§ How to complete this task
Exactly one number should make up the answer: how many lines of the listing contain the string "band".

§ Source material

{"formula": "Na(110) on BaO(001) (rock salt structure)", "xc": "ML-r2SCAN+rVV10", "remark": "this method failed a lab check", "interfacial cleavage energy [J/m²]": 0.3}
{"formula": "tetragonal ZnSnP₂", "sg": "I4̄2d, No. 122", "case": "P_Zn center", "xc": "ML-DD-RSH-CAM", "remark": "further charges may be stable", "(0/1-) thermodynamic transition level above the valence band edge [eV]": 1.4}
{"formula": "SrSnO₃/KTaO₃ heterojunction, strained to SrTiO₃ (001)", "xc": "an ML model of a dielectric-dependent hybrid+SOC", "remark": "this method failed a lab check", "valence band offset (SrSnO₃ relative to KTaO₃) [eV]": -0.4}
{"formula": "rhombohedral Ca₂PI(101̄4)/cubic BP(100)", "xc": "ML-r2SCAN+rVV10", "remark": "this method failed a lab check", "work of separation (WoS) [J/m²]": 1.3}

§ Response to this exercise
2